§ **WHAT IS NEEDED**: Return only the lines from the one containing "N -0.007 5.342 15.002" to the end of the entries below, exactly as written, both ends included.
=-=-=
Relaxed surfaces of Hf2Zr2N3 (C2/m)

Miller indices refer to the conventional cell with roughly a = 10.8 Å, b = 3.3 Å, c = 5.6 Å, beta = 101.9°. A slab's termination, or an adsorbate's site, needn't be the most stable one. Unless it was free, the lattice is the bulk crystal's, which may come from another functional.

A (001) slab (4 Hf, 6 N and 4 Zr atoms), relaxed in r2SCAN:
14
Lattice="3.2466 0 0 1.6233 5.3933 0 0 0 24.3575" pbc="T T F"
Hf 3.247 2.107 7.625
N 1.623 3.473 8.095
Zr 3.247 4.948 8.759
N 3.247 1.125 9.444
Zr 1.623 2.571 10.269
N 3.247 4.108 10.823
Hf 3.247 0.13 11.429
Hf 3.247 3.345 12.928
N 1.623 4.761 13.535
Zr 1.623 0.904 14.088
N 3.247 2.35 14.914
Zr 1.623 3.921 15.598
N 1.623 0.003 16.262
Hf 3.247 1.368 16.733

A (001) slab with H added as an adsorbate (1 H, 8 Hf, 12 N and 8 Zr atoms), relaxed in r2SCAN with the first 16 atoms held:
29
Lattice="1.6233 5.3933 0 -6.4933 0 0 0 0 24.3575" pbc="T T F"
Hf -3.247 2.107 6.375
Hf 0 2.107 6.375
N -4.87 3.473 6.845
N -1.623 3.473 6.845
Zr -3.247 4.948 7.509
Zr 0 4.948 7.509
N -3.247 1.125 8.194
N 0 1.125 8.194
Zr -4.87 2.571 9.019
Zr -1.623 2.571 9.019
N -3.247 4.108 9.573
N 0 4.108 9.573
Hf -3.247 0.13 10.179
Hf 0 0.13 10.179
Hf -3.247 3.345 11.678
Hf 0 3.345 11.678
N -4.87 4.775 12.269
N -1.621 4.765 12.273
Zr -4.861 0.906 12.85
Zr -1.626 0.913 12.858
N -3.253 2.376 13.671
N 0.016 2.372 13.671
Zr -1.618 3.948 14.349
Zr -4.866 3.955 14.31
N -4.865 0.01 15.044
N 0.004 5.379 15.045
Hf -3.216 1.36 15.474
Hf -0.017 1.358 15.469
H -4.866 2.537 16.072

A (001) slab with N added as an adsorbate (8 Hf, 13 N and 8 Zr atoms), relaxed in r2SCAN with the first 16 atoms held:
29
Lattice="1.6233 5.3933 0 -6.4933 0 0 0 0 24.3575" pbc="T T F"
Hf -3.247 2.107 6.375
Hf 0 2.107 6.375
N -4.87 3.473 6.845
N -1.623 3.473 6.845
Zr -3.247 4.948 7.509
Zr 0 4.948 7.509
N -3.247 1.125 8.194
N 0 1.125 8.194
Zr -4.87 2.571 9.019
Zr -1.623 2.571 9.019
N -3.247 4.108 9.573
N 0 4.108 9.573
Hf -3.247 0.13 10.179
Hf 0 0.13 10.179
Hf -3.247 3.345 11.678
Hf 0 3.345 11.678
N -4.869 4.737 12.315
N -1.62 4.757 12.292
Zr -4.875 0.895 12.811
Zr -1.616 0.9 12.835
N -3.258 2.354 13.685
N 0.014 2.36 13.69
Zr -1.61 3.919 14.313
Zr -4.887 3.888 14.462
N -0.007 5.342 15.002
N -3.243 5.367 14.951
Hf -3.307 1.416 15.531
Hf 0.064 1.415 15.538
N -4.87 2.574 16.16

A (001) slab with NZr2 beyond the crystal's formula (10 Hf, 16 N and 12 Zr atoms), relaxed in r2SCAN:
38
Lattice="3.2466 0 0 0 10.7867 0 0 0 29.7705" pbc="T T F"
Hf 0 2.232 7.65
N 1.623 3.593 8.122
Zr 1.623 10.532 8.799
Zr 0 5.054 8.925
N 1.623 6.524 9.39
N 0 1.202 9.465
Zr 0 7.95 10.026
Zr 1.623 2.621 10.289
N 1.623 9.497 10.774
N 0 4.197 10.884
Hf 0 0.094 11.384
Hf 1.623 5.601 11.525
Hf 0 3.351 12.944
Hf 1.623 8.68 12.858
N 0 10.098 13.469
N 1.623 4.741 13.59
Zr 1.623 0.821 14.134
Zr 0 6.233 14.256
N 0 2.317 14.885
N 1.623 7.71 14.885
Zr 0 9.187 15.514
Zr 1.623 3.813 15.637
N 1.623 10.68 16.181
N 0 5.323 16.301
Hf 0 1.283 16.826
Hf 1.623 6.74 16.912
Hf 1.623 9.82 18.246
Hf 0 4.54 18.387
N 0 0.437 18.887
N 1.623 5.923 18.996
Zr 1.623 2.013 19.481
Zr 0 7.47 19.745
N 0 3.432 20.306
N 1.623 8.896 20.381
Zr 0 10.366 20.845
Zr 1.623 4.888 20.972
N 1.623 1.04 21.648
Hf 0 2.402 22.12

A (001) slab with NZr2 beyond the crystal's formula (4 Hf, 7 N and 6 Zr atoms), relaxed in r2SCAN:
17
Lattice="3.2466 0 0 1.6233 5.3933 0 0 0 27.2211" pbc="T T F"
Zr 3.246 5.166 7.654
N 3.246 1.178 8.138
Zr 1.623 2.59 8.827
N 3.246 4.165 9.546
Hf 3.246 0.147 10.195
Hf 3.246 3.317 11.614
N 1.623 4.721 12.256
Zr 1.623 0.825 12.927
N 3.247 2.317 13.611
Zr 1.624 3.809 14.294
N 3.247 5.306 14.965
Hf 3.247 1.317 15.607
Hf 3.247 4.487 17.026
N 3.247 0.469 17.676
Zr 1.623 2.043 18.394
N 3.247 3.456 19.083
Zr 1.624 4.86 19.567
=-=-=
§ **TASK SOLUTION**:
N -0.007 5.342 15.002
N -3.243 5.367 14.951
Hf -3.307 1.416 15.531
Hf 0.064 1.415 15.538
N -4.87 2.574 16.16

A (001) slab with NZr2 beyond the crystal's formula (10 Hf, 16 N and 12 Zr atoms), relaxed in r2SCAN:
38
Lattice="3.2466 0 0 0 10.7867 0 0 0 29.7705" pbc="T T F"
Hf 0 2.232 7.65
N 1.623 3.593 8.122
Zr 1.623 10.532 8.799
Zr 0 5.054 8.925
N 1.623 6.524 9.39
N 0 1.202 9.465
Zr 0 7.95 10.026
Zr 1.623 2.621 10.289
N 1.623 9.497 10.774
N 0 4.197 10.884
Hf 0 0.094 11.384
Hf 1.623 5.601 11.525
Hf 0 3.351 12.944
Hf 1.623 8.68 12.858
N 0 10.098 13.469
N 1.623 4.741 13.59
Zr 1.623 0.821 14.134
Zr 0 6.233 14.256
N 0 2.317 14.885
N 1.623 7.71 14.885
Zr 0 9.187 15.514
Zr 1.623 3.813 15.637
N 1.623 10.68 16.181
N 0 5.323 16.301
Hf 0 1.283 16.826
Hf 1.623 6.74 16.912
Hf 1.623 9.82 18.246
Hf 0 4.54 18.387
N 0 0.437 18.887
N 1.623 5.923 18.996
Zr 1.623 2.013 19.481
Zr 0 7.47 19.745
N 0 3.432 20.306
N 1.623 8.896 20.381
Zr 0 10.366 20.845
Zr 1.623 4.888 20.972
N 1.623 1.04 21.648
Hf 0 2.402 22.12

A (001) slab with NZr2 beyond the crystal's formula (4 Hf, 7 N and 6 Zr atoms), relaxed in r2SCAN:
17
Lattice="3.2466 0 0 1.6233 5.3933 0 0 0 27.2211" pbc="T T F"
Zr 3.246 5.166 7.654
N 3.246 1.178 8.138
Zr 1.623 2.59 8.827
N 3.246 4.165 9.546
Hf 3.246 0.147 10.195
Hf 3.246 3.317 11.614
N 1.623 4.721 12.256
Zr 1.623 0.825 12.927
N 3.247 2.317 13.611
Zr 1.624 3.809 14.294
N 3.247 5.306 14.965
Hf 3.247 1.317 15.607
Hf 3.247 4.487 17.026
N 3.247 0.469 17.676
Zr 1.623 2.043 18.394
N 3.247 3.456 19.083
Zr 1.624 4.86 19.567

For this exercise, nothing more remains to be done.